▸ **Description of the task**
The result should be an exact copy of the lines from the one with "Calculations on PdPt₃" through the last line of the data below, both included.

Collected data entries
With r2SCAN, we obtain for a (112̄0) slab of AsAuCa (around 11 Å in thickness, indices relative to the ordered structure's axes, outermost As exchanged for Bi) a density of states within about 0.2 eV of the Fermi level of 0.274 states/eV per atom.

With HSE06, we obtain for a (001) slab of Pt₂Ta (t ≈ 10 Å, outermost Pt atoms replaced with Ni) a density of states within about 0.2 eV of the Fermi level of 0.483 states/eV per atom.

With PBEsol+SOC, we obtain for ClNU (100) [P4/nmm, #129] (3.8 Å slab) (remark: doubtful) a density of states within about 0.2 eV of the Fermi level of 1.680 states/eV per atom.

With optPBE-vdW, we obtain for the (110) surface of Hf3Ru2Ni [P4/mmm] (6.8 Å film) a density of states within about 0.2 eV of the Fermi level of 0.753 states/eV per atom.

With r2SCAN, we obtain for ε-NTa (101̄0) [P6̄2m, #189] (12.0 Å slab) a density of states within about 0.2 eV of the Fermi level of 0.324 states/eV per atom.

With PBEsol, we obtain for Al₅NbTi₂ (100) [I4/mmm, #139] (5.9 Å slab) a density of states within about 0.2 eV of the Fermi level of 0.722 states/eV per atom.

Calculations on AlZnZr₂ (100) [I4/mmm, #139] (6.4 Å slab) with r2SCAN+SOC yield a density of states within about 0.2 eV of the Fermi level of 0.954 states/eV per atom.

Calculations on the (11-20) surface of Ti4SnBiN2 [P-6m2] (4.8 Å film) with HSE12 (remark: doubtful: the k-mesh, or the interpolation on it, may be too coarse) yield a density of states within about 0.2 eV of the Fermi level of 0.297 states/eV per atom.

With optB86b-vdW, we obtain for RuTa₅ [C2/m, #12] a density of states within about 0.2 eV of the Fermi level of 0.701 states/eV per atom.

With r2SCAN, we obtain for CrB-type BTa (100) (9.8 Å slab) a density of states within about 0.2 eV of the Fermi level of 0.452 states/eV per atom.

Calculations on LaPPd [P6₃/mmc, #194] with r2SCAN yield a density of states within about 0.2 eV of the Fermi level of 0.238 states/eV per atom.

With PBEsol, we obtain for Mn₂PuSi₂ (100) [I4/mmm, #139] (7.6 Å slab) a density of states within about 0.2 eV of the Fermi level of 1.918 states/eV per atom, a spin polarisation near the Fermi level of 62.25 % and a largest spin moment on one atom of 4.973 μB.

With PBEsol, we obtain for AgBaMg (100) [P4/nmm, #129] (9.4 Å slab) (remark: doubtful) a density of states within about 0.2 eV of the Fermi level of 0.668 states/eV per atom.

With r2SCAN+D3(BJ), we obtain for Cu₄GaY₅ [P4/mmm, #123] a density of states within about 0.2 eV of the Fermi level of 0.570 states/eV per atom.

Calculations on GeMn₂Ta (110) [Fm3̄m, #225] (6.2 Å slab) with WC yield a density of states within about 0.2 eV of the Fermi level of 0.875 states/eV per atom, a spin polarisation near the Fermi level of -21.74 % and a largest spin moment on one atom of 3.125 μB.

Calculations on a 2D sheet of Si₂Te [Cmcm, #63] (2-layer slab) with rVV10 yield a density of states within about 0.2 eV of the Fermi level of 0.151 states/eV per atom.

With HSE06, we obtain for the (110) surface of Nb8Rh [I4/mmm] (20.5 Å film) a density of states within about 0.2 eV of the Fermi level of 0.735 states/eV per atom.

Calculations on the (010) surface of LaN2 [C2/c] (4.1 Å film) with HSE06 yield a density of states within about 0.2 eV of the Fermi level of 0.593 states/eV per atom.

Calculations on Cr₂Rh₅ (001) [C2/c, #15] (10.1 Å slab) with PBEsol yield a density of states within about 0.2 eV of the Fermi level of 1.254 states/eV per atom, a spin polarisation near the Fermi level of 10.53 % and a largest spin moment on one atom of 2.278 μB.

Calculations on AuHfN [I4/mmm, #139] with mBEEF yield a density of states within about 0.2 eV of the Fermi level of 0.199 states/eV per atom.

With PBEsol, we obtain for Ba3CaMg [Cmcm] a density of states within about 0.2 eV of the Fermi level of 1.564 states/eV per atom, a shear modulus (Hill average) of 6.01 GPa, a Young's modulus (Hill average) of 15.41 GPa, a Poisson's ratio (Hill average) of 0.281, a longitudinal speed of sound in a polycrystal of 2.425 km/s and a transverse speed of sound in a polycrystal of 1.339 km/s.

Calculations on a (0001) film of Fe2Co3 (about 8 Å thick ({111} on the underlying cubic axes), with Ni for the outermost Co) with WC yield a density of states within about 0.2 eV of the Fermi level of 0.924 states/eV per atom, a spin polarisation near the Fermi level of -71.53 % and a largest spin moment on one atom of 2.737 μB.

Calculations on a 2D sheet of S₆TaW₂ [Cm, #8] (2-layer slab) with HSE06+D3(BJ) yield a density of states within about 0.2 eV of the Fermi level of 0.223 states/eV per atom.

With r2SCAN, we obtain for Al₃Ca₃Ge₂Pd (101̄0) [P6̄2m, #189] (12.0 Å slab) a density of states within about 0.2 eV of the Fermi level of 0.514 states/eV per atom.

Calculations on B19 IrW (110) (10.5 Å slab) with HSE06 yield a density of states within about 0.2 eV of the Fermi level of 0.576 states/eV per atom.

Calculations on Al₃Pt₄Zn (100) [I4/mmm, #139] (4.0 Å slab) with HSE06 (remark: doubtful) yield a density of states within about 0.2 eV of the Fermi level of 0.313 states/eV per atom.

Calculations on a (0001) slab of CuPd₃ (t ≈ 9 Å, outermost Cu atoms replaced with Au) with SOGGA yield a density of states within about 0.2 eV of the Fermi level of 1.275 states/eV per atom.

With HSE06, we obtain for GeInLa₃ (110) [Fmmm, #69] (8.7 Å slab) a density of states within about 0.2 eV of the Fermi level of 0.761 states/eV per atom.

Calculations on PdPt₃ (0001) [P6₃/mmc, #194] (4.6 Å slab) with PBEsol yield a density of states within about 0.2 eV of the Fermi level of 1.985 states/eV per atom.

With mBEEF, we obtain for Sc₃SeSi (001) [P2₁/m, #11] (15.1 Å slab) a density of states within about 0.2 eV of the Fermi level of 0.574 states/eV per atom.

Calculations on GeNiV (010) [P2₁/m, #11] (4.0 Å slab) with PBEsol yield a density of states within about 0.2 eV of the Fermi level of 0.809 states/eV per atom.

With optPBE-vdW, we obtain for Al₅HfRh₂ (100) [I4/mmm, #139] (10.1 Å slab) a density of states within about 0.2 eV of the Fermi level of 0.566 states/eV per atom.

▸ **Reply to the task**
Calculations on PdPt₃ (0001) [P6₃/mmc, #194] (4.6 Å slab) with PBEsol yield a density of states within about 0.2 eV of the Fermi level of 1.985 states/eV per atom.

With mBEEF, we obtain for Sc₃SeSi (001) [P2₁/m, #11] (15.1 Å slab) a density of states within about 0.2 eV of the Fermi level of 0.574 states/eV per atom.

Calculations on GeNiV (010) [P2₁/m, #11] (4.0 Å slab) with PBEsol yield a density of states within about 0.2 eV of the Fermi level of 0.809 states/eV per atom.

With optPBE-vdW, we obtain for Al₅HfRh₂ (100) [I4/mmm, #139] (10.1 Å slab) a density of states within about 0.2 eV of the Fermi level of 0.566 states/eV per atom.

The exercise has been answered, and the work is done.